- **Task item**: Retype exactly the lines below, beginning with the first and ending with the line where "According to ML-HSE06, the (311)" appears.

Given records below:

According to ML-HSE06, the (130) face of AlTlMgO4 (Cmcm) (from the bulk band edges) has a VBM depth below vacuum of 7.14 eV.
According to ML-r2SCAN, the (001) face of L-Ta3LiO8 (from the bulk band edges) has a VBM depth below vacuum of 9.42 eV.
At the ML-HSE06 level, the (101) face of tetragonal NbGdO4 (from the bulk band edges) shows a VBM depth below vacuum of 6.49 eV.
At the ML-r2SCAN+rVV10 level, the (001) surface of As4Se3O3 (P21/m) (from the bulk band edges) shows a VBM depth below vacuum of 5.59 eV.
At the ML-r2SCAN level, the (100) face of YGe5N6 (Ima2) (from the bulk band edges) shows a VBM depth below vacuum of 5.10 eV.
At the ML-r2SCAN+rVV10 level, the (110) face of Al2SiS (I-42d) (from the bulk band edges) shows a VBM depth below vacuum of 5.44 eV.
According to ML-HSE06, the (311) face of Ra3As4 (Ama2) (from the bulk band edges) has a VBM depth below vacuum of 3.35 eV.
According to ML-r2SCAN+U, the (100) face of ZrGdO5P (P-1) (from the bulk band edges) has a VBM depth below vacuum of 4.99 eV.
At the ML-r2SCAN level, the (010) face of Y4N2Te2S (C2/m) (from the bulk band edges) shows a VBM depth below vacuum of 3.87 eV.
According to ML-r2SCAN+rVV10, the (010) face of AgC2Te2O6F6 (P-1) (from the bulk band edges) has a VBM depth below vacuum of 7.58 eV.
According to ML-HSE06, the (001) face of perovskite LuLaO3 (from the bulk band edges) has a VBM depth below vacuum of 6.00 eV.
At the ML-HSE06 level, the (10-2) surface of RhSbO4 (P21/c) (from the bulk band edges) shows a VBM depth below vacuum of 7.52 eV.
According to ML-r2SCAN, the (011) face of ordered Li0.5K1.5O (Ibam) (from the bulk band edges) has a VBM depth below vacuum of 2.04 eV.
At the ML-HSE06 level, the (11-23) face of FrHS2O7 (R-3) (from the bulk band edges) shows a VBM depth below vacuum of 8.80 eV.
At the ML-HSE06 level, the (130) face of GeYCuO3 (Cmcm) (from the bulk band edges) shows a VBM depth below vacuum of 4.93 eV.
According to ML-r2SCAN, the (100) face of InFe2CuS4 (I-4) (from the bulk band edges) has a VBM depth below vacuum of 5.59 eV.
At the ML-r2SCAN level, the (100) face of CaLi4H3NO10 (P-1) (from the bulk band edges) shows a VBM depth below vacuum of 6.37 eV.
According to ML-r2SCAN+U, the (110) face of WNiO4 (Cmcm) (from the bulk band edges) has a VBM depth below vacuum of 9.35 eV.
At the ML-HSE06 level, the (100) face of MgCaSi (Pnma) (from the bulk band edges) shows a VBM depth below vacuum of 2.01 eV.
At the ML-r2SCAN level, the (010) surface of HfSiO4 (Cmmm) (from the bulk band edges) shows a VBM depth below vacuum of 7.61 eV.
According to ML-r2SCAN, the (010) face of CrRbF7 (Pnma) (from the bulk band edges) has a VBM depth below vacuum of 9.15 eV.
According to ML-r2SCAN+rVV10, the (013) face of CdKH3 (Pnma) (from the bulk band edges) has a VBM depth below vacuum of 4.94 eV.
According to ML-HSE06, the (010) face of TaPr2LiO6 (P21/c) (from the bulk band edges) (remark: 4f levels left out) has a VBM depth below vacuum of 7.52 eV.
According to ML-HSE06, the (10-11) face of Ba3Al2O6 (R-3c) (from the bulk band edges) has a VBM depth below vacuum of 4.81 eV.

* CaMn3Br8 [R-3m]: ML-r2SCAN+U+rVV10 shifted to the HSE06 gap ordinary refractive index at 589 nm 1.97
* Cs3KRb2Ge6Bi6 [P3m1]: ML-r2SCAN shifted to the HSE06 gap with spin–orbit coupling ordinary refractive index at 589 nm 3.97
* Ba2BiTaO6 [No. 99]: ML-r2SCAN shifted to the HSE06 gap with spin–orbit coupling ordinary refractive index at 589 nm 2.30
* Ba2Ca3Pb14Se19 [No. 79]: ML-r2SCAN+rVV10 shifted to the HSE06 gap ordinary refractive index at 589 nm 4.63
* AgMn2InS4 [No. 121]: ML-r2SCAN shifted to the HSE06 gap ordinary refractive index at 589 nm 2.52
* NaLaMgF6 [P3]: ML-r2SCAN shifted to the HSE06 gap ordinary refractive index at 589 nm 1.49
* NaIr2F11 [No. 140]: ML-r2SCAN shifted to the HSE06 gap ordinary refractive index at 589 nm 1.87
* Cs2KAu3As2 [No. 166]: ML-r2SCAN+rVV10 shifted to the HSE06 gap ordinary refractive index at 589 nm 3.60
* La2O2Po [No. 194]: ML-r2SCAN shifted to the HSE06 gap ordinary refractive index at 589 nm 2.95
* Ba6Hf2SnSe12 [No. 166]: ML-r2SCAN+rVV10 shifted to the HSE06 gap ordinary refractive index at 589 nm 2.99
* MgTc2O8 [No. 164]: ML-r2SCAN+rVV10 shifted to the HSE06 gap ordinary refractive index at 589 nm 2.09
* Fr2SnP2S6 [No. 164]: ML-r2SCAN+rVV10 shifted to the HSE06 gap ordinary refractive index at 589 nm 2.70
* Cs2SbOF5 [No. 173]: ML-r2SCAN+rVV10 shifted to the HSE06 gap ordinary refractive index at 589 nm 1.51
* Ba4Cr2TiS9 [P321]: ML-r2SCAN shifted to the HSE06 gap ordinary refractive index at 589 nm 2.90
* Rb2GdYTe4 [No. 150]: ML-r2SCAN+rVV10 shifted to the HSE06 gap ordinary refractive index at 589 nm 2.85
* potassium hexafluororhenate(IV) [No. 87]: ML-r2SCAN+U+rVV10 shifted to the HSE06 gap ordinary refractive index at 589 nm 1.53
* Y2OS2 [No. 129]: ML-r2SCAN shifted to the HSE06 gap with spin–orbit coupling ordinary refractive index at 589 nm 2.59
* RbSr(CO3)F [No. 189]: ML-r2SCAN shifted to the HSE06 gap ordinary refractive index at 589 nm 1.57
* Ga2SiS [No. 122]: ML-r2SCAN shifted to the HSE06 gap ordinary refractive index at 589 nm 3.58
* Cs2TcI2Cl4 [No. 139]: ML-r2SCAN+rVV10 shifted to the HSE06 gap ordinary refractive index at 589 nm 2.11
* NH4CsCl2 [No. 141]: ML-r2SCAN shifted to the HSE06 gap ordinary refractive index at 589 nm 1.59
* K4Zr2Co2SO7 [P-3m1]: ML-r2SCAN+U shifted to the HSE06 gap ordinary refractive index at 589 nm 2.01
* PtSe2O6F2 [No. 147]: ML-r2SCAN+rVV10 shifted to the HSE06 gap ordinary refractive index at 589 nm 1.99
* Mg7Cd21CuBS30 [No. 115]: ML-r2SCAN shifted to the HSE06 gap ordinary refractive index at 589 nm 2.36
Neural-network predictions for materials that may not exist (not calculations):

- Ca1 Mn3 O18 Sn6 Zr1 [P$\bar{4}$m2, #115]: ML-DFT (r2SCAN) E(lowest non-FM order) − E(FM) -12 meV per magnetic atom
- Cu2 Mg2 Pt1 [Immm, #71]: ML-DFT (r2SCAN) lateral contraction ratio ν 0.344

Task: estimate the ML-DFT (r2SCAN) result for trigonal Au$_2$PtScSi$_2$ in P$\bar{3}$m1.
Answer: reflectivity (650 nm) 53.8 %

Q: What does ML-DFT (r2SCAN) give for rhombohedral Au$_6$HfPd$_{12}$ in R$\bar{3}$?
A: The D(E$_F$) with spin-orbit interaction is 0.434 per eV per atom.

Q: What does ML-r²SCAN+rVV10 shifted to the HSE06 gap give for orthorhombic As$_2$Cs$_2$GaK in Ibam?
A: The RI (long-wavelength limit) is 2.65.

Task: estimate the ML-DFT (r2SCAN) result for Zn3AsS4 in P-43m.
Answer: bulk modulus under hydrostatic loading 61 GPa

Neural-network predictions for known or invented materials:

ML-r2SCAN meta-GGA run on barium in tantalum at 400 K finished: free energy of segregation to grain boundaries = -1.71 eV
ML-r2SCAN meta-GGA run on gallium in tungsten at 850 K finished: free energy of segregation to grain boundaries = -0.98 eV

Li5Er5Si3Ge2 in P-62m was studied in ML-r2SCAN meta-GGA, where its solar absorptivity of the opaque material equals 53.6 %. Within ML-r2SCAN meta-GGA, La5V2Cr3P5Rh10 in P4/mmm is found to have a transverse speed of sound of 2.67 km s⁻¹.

End of Given records.

- **Expected answer**:
According to ML-HSE06, the (130) face of AlTlMgO4 (Cmcm) (from the bulk band edges) has a VBM depth below vacuum of 7.14 eV.
According to ML-r2SCAN, the (001) face of L-Ta3LiO8 (from the bulk band edges) has a VBM depth below vacuum of 9.42 eV.
At the ML-HSE06 level, the (101) face of tetragonal NbGdO4 (from the bulk band edges) shows a VBM depth below vacuum of 6.49 eV.
At the ML-r2SCAN+rVV10 level, the (001) surface of As4Se3O3 (P21/m) (from the bulk band edges) shows a VBM depth below vacuum of 5.59 eV.
At the ML-r2SCAN level, the (100) face of YGe5N6 (Ima2) (from the bulk band edges) shows a VBM depth below vacuum of 5.10 eV.
At the ML-r2SCAN+rVV10 level, the (110) face of Al2SiS (I-42d) (from the bulk band edges) shows a VBM depth below vacuum of 5.44 eV.
According to ML-HSE06, the (311) face of Ra3As4 (Ama2) (from the bulk band edges) has a VBM depth below vacuum of 3.35 eV.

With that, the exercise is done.